Required work
Only these lines are needed: the first line of the entries below through the line with "antifluorite Mg₂Ge, neutral", each returned exactly.

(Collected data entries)
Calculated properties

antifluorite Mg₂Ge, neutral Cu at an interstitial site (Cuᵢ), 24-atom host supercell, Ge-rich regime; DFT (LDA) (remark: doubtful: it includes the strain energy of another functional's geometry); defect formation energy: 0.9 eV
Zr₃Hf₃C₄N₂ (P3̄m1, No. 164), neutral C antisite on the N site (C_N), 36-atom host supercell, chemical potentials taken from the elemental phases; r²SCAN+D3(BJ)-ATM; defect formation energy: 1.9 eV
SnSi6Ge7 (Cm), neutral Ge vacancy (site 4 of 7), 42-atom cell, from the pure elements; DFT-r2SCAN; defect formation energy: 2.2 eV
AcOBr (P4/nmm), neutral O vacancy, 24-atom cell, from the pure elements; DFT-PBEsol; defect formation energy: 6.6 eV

Result of the task
Calculated properties

antifluorite Mg₂Ge, neutral Cu at an interstitial site (Cuᵢ), 24-atom host supercell, Ge-rich regime; DFT (LDA) (remark: doubtful: it includes the strain energy of another functional's geometry); defect formation energy: 0.9 eV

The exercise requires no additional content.